Write out the entries below in full, exactly as given.

(Records from a collection)

= Beginning of Section =

{"formula": "In2V2Fe", "sg": "P4/mbm", "xc": "ML-r2SCAN", "R(550 nm) [%]": 53.4}
{"formula": "SrCu3Ag3Sn2", "sg": "P6/mmm", "xc": "ML-r2SCAN", "R(550 nm) [%]": 61.6}
{"formula": "La2AgSi6", "sg": "Fm-3m", "xc": "ML-r2SCAN", "R(550 nm) [%]": 55.3}
{"formula": "La3Cu11", "sg": "Immm", "xc": "ML-r2SCAN", "R(550 nm) [%]": 54.9}
{"formula": "Au3Ga2", "sg": "R-3m", "xc": "ML-r2SCAN", "R(550 nm) [%]": 74.6}
{"formula": "Co17Al15", "sg": "P4/mmm", "xc": "ML-r2SCAN", "R(550 nm) [%]": 48.4}
{"formula": "La5PdCu2", "sg": "I4/mcm", "xc": "ML-r2SCAN", "R(550 nm) [%]": 64.3}
{"formula": "U2TaTi3C5", "sg": "P31m", "xc": "ML-r2SCAN", "R(550 nm) [%]": 46.6}
{"formula": "La2GdYMg2Ag2", "sg": "Fm-3m", "xc": "ML-r2SCAN", "R(550 nm) [%]": 53.0}
{"formula": "Ba6NiIn2", "sg": "P21/c", "xc": "ML-r2SCAN", "R(550 nm) [%]": 49.0}
{"formula": "TiAl4CuSe3S2", "sg": "P3m1", "xc": "ML-r2SCAN", "R(550 nm) [%]": 24.2}
{"formula": "Pd3CuAl12", "sg": "P4/mmm", "xc": "ML-r2SCAN", "R(550 nm) [%]": 71.0}
{"formula": "La4In4Ga3Ir2", "sg": "Cmcm", "xc": "ML-r2SCAN", "R(550 nm) [%]": 54.6}
{"formula": "ZrV2Nb2", "sg": "I4/mmm", "xc": "ML-r2SCAN", "R(550 nm) [%]": 57.0}
{"formula": "NiGaAg3", "sg": "C2/m", "xc": "ML-r2SCAN", "R(550 nm) [%]": 62.1}
{"formula": "V3GaN2", "sg": "P63/mmc", "xc": "ML-r2SCAN", "R(550 nm) [%]": 54.2}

= End of Section =

### Solution
{"formula": "In2V2Fe", "sg": "P4/mbm", "xc": "ML-r2SCAN", "R(550 nm) [%]": 53.4}
{"formula": "SrCu3Ag3Sn2", "sg": "P6/mmm", "xc": "ML-r2SCAN", "R(550 nm) [%]": 61.6}
{"formula": "La2AgSi6", "sg": "Fm-3m", "xc": "ML-r2SCAN", "R(550 nm) [%]": 55.3}
{"formula": "La3Cu11", "sg": "Immm", "xc": "ML-r2SCAN", "R(550 nm) [%]": 54.9}
{"formula": "Au3Ga2", "sg": "R-3m", "xc": "ML-r2SCAN", "R(550 nm) [%]": 74.6}
{"formula": "Co17Al15", "sg": "P4/mmm", "xc": "ML-r2SCAN", "R(550 nm) [%]": 48.4}
{"formula": "La5PdCu2", "sg": "I4/mcm", "xc": "ML-r2SCAN", "R(550 nm) [%]": 64.3}
{"formula": "U2TaTi3C5", "sg": "P31m", "xc": "ML-r2SCAN", "R(550 nm) [%]": 46.6}
{"formula": "La2GdYMg2Ag2", "sg": "Fm-3m", "xc": "ML-r2SCAN", "R(550 nm) [%]": 53.0}
{"formula": "Ba6NiIn2", "sg": "P21/c", "xc": "ML-r2SCAN", "R(550 nm) [%]": 49.0}
{"formula": "TiAl4CuSe3S2", "sg": "P3m1", "xc": "ML-r2SCAN", "R(550 nm) [%]": 24.2}
{"formula": "Pd3CuAl12", "sg": "P4/mmm", "xc": "ML-r2SCAN", "R(550 nm) [%]": 71.0}
{"formula": "La4In4Ga3Ir2", "sg": "Cmcm", "xc": "ML-r2SCAN", "R(550 nm) [%]": 54.6}
{"formula": "ZrV2Nb2", "sg": "I4/mmm", "xc": "ML-r2SCAN", "R(550 nm) [%]": 57.0}
{"formula": "NiGaAg3", "sg": "C2/m", "xc": "ML-r2SCAN", "R(550 nm) [%]": 62.1}
{"formula": "V3GaN2", "sg": "P63/mmc", "xc": "ML-r2SCAN", "R(550 nm) [%]": 54.2}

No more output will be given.